▶ Instructions to follow: All that is asked is a faithful reproduction of the entries.

Items listed in a dataset:
+ + + +

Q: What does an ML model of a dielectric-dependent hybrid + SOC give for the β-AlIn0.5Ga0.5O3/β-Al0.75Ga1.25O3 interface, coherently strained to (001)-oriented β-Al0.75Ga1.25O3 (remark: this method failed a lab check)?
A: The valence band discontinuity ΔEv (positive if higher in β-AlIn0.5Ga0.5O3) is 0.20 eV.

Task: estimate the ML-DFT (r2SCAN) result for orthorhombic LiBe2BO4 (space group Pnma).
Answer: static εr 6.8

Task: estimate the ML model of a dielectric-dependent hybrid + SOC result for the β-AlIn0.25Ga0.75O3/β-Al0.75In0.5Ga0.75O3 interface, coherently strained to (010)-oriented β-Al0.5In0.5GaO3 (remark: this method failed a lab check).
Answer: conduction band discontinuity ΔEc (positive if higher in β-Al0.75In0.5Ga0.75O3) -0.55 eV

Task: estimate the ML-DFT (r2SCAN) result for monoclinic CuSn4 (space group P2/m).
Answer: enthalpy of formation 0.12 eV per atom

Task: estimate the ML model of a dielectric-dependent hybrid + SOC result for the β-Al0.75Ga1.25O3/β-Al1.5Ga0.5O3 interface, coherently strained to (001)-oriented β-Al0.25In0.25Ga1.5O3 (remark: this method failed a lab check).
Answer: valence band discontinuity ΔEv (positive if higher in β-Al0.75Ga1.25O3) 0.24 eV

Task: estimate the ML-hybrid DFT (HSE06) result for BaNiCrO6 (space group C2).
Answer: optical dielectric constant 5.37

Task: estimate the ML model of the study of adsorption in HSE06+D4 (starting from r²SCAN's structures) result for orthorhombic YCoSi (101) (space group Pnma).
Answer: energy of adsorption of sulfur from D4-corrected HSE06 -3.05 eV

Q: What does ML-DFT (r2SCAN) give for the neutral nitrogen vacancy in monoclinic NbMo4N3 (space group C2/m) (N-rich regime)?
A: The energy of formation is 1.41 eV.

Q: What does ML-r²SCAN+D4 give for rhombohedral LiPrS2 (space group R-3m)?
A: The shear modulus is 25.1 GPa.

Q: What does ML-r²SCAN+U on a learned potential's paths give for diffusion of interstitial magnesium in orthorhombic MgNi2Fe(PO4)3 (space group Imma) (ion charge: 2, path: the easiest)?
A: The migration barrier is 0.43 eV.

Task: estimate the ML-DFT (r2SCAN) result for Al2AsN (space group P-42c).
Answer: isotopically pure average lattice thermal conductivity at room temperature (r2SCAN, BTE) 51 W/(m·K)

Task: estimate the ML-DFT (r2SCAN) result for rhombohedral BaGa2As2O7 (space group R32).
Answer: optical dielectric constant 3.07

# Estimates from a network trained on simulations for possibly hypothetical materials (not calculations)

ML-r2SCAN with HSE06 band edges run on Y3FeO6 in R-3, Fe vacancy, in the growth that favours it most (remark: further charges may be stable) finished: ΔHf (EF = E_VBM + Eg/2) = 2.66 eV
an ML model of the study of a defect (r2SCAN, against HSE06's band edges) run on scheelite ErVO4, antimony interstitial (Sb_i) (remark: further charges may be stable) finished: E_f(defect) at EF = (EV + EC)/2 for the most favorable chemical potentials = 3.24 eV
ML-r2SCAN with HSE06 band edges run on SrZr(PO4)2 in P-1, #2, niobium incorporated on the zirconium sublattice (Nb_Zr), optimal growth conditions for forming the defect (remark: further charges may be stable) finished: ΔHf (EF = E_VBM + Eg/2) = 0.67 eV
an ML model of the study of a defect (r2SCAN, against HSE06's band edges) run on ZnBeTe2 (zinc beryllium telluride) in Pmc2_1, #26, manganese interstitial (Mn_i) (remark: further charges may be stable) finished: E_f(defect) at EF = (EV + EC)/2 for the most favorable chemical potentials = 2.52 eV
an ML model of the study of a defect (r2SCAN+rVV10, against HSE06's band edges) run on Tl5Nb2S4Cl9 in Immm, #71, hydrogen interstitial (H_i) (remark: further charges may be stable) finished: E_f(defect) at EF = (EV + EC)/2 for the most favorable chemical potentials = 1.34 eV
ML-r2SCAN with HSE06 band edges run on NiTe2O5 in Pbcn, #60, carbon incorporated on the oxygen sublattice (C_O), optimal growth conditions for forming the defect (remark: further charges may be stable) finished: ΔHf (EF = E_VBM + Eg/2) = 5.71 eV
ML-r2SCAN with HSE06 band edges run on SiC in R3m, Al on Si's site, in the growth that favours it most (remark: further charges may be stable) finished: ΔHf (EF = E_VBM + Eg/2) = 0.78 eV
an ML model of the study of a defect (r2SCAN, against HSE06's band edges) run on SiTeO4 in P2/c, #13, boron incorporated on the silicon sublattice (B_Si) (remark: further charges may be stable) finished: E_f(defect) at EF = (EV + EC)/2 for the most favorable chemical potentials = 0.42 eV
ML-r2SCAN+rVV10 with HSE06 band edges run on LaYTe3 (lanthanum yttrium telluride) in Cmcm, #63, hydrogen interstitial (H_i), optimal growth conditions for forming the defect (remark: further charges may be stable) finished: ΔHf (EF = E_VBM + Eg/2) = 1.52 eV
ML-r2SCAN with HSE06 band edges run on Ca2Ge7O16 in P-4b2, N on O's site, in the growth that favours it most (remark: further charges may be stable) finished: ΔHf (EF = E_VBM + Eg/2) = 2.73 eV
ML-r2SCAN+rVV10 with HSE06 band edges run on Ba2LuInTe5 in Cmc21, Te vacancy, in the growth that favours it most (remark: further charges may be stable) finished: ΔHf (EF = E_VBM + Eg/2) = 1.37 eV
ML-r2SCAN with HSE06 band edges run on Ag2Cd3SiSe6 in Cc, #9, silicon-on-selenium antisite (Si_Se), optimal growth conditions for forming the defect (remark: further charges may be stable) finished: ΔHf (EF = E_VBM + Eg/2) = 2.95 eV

+ + + +

▶ Answer box:
Q: What does an ML model of a dielectric-dependent hybrid + SOC give for the β-AlIn0.5Ga0.5O3/β-Al0.75Ga1.25O3 interface, coherently strained to (001)-oriented β-Al0.75Ga1.25O3 (remark: this method failed a lab check)?
A: The valence band discontinuity ΔEv (positive if higher in β-AlIn0.5Ga0.5O3) is 0.20 eV.

Task: estimate the ML-DFT (r2SCAN) result for orthorhombic LiBe2BO4 (space group Pnma).
Answer: static εr 6.8

Task: estimate the ML model of a dielectric-dependent hybrid + SOC result for the β-AlIn0.25Ga0.75O3/β-Al0.75In0.5Ga0.75O3 interface, coherently strained to (010)-oriented β-Al0.5In0.5GaO3 (remark: this method failed a lab check).
Answer: conduction band discontinuity ΔEc (positive if higher in β-Al0.75In0.5Ga0.75O3) -0.55 eV

Task: estimate the ML-DFT (r2SCAN) result for monoclinic CuSn4 (space group P2/m).
Answer: enthalpy of formation 0.12 eV per atom

Task: estimate the ML model of a dielectric-dependent hybrid + SOC result for the β-Al0.75Ga1.25O3/β-Al1.5Ga0.5O3 interface, coherently strained to (001)-oriented β-Al0.25In0.25Ga1.5O3 (remark: this method failed a lab check).
Answer: valence band discontinuity ΔEv (positive if higher in β-Al0.75Ga1.25O3) 0.24 eV

Task: estimate the ML-hybrid DFT (HSE06) result for BaNiCrO6 (space group C2).
Answer: optical dielectric constant 5.37

Task: estimate the ML model of the study of adsorption in HSE06+D4 (starting from r²SCAN's structures) result for orthorhombic YCoSi (101) (space group Pnma).
Answer: energy of adsorption of sulfur from D4-corrected HSE06 -3.05 eV

Q: What does ML-DFT (r2SCAN) give for the neutral nitrogen vacancy in monoclinic NbMo4N3 (space group C2/m) (N-rich regime)?
A: The energy of formation is 1.41 eV.

Q: What does ML-r²SCAN+D4 give for rhombohedral LiPrS2 (space group R-3m)?
A: The shear modulus is 25.1 GPa.

Q: What does ML-r²SCAN+U on a learned potential's paths give for diffusion of interstitial magnesium in orthorhombic MgNi2Fe(PO4)3 (space group Imma) (ion charge: 2, path: the easiest)?
A: The migration barrier is 0.43 eV.

Task: estimate the ML-DFT (r2SCAN) result for Al2AsN (space group P-42c).
Answer: isotopically pure average lattice thermal conductivity at room temperature (r2SCAN, BTE) 51 W/(m·K)

Task: estimate the ML-DFT (r2SCAN) result for rhombohedral BaGa2As2O7 (space group R32).
Answer: optical dielectric constant 3.07

# Estimates from a network trained on simulations for possibly hypothetical materials (not calculations)

ML-r2SCAN with HSE06 band edges run on Y3FeO6 in R-3, Fe vacancy, in the growth that favours it most (remark: further charges may be stable) finished: ΔHf (EF = E_VBM + Eg/2) = 2.66 eV
an ML model of the study of a defect (r2SCAN, against HSE06's band edges) run on scheelite ErVO4, antimony interstitial (Sb_i) (remark: further charges may be stable) finished: E_f(defect) at EF = (EV + EC)/2 for the most favorable chemical potentials = 3.24 eV
ML-r2SCAN with HSE06 band edges run on SrZr(PO4)2 in P-1, #2, niobium incorporated on the zirconium sublattice (Nb_Zr), optimal growth conditions for forming the defect (remark: further charges may be stable) finished: ΔHf (EF = E_VBM + Eg/2) = 0.67 eV
an ML model of the study of a defect (r2SCAN, against HSE06's band edges) run on ZnBeTe2 (zinc beryllium telluride) in Pmc2_1, #26, manganese interstitial (Mn_i) (remark: further charges may be stable) finished: E_f(defect) at EF = (EV + EC)/2 for the most favorable chemical potentials = 2.52 eV
an ML model of the study of a defect (r2SCAN+rVV10, against HSE06's band edges) run on Tl5Nb2S4Cl9 in Immm, #71, hydrogen interstitial (H_i) (remark: further charges may be stable) finished: E_f(defect) at EF = (EV + EC)/2 for the most favorable chemical potentials = 1.34 eV
ML-r2SCAN with HSE06 band edges run on NiTe2O5 in Pbcn, #60, carbon incorporated on the oxygen sublattice (C_O), optimal growth conditions for forming the defect (remark: further charges may be stable) finished: ΔHf (EF = E_VBM + Eg/2) = 5.71 eV
ML-r2SCAN with HSE06 band edges run on SiC in R3m, Al on Si's site, in the growth that favours it most (remark: further charges may be stable) finished: ΔHf (EF = E_VBM + Eg/2) = 0.78 eV
an ML model of the study of a defect (r2SCAN, against HSE06's band edges) run on SiTeO4 in P2/c, #13, boron incorporated on the silicon sublattice (B_Si) (remark: further charges may be stable) finished: E_f(defect) at EF = (EV + EC)/2 for the most favorable chemical potentials = 0.42 eV
ML-r2SCAN+rVV10 with HSE06 band edges run on LaYTe3 (lanthanum yttrium telluride) in Cmcm, #63, hydrogen interstitial (H_i), optimal growth conditions for forming the defect (remark: further charges may be stable) finished: ΔHf (EF = E_VBM + Eg/2) = 1.52 eV
ML-r2SCAN with HSE06 band edges run on Ca2Ge7O16 in P-4b2, N on O's site, in the growth that favours it most (remark: further charges may be stable) finished: ΔHf (EF = E_VBM + Eg/2) = 2.73 eV
ML-r2SCAN+rVV10 with HSE06 band edges run on Ba2LuInTe5 in Cmc21, Te vacancy, in the growth that favours it most (remark: further charges may be stable) finished: ΔHf (EF = E_VBM + Eg/2) = 1.37 eV
ML-r2SCAN with HSE06 band edges run on Ag2Cd3SiSe6 in Cc, #9, silicon-on-selenium antisite (Si_Se), optimal growth conditions for forming the defect (remark: further charges may be stable) finished: ΔHf (EF = E_VBM + Eg/2) = 2.95 eV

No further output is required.